■ PROMPT ■
Where a line in the records below includes "Answer", pull that line out.

■ WORKING DATA ■
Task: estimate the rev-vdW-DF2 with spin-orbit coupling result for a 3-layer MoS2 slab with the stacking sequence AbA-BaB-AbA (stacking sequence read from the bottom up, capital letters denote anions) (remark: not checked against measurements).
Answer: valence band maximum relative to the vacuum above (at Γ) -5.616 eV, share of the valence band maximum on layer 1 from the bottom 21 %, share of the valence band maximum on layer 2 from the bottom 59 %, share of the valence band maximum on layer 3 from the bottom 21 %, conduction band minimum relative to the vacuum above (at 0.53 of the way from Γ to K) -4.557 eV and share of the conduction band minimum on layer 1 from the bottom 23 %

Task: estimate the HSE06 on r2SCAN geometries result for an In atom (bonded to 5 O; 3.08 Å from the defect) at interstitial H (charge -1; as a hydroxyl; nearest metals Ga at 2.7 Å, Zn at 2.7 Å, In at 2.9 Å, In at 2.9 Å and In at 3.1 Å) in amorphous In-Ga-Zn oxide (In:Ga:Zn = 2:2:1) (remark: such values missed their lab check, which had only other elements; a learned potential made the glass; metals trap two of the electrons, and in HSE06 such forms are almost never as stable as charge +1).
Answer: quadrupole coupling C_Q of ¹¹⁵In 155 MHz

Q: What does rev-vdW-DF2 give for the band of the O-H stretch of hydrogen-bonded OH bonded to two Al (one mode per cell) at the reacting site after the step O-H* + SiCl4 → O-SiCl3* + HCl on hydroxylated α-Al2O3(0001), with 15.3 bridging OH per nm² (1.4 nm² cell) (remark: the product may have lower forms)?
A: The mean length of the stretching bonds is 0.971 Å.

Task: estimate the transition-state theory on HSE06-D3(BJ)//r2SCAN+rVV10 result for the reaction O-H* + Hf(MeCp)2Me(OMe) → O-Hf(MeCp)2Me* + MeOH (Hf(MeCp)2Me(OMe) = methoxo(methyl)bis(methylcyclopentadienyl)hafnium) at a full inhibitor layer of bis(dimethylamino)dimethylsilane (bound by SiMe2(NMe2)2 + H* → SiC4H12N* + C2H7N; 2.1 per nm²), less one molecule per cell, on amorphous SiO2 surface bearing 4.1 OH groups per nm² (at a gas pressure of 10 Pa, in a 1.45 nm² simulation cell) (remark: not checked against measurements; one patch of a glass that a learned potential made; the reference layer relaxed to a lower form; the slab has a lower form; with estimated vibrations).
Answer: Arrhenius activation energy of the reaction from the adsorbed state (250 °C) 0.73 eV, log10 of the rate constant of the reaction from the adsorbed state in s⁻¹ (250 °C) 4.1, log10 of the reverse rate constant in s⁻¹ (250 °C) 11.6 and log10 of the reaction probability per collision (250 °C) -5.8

==

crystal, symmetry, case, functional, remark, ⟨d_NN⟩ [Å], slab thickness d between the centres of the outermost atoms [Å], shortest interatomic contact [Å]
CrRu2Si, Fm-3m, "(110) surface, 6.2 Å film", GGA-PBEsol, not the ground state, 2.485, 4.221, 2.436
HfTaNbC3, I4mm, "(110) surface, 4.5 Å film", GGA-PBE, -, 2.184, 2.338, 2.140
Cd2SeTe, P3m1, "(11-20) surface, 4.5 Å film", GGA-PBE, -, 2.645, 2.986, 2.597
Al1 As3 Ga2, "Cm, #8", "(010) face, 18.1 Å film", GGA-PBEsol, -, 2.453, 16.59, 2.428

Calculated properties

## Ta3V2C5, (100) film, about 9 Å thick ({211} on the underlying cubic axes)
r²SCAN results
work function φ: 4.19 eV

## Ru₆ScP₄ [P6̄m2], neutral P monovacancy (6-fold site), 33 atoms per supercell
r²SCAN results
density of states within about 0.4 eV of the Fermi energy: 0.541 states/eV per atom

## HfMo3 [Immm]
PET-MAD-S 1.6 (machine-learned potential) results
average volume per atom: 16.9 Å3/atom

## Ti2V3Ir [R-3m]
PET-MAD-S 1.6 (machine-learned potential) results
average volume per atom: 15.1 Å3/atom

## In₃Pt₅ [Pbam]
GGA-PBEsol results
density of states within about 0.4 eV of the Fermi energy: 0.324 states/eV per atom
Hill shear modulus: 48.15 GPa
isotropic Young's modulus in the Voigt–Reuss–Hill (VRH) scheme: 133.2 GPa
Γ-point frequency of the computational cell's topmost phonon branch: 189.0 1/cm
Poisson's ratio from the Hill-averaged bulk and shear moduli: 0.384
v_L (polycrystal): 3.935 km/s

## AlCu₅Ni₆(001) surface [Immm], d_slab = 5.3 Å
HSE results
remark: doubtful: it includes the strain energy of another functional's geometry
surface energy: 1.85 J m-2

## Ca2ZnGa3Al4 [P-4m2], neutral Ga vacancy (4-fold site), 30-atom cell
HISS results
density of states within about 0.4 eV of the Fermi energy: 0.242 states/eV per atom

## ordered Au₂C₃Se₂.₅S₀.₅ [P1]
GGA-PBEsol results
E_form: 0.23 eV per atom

---

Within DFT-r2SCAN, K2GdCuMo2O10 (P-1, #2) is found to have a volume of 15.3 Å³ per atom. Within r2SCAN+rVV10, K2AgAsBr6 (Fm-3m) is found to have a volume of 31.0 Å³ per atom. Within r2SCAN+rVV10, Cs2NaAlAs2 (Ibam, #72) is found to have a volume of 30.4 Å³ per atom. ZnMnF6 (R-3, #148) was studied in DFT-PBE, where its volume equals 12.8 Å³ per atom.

■ RESULT ■
Answer: valence band maximum relative to the vacuum above (at Γ) -5.616 eV, share of the valence band maximum on layer 1 from the bottom 21 %, share of the valence band maximum on layer 2 from the bottom 59 %, share of the valence band maximum on layer 3 from the bottom 21 %, conduction band minimum relative to the vacuum above (at 0.53 of the way from Γ to K) -4.557 eV and share of the conduction band minimum on layer 1 from the bottom 23 %
Answer: quadrupole coupling C_Q of ¹¹⁵In 155 MHz
Answer: Arrhenius activation energy of the reaction from the adsorbed state (250 °C) 0.73 eV, log10 of the rate constant of the reaction from the adsorbed state in s⁻¹ (250 °C) 4.1, log10 of the reverse rate constant in s⁻¹ (250 °C) 11.6 and log10 of the reaction probability per collision (250 °C) -5.8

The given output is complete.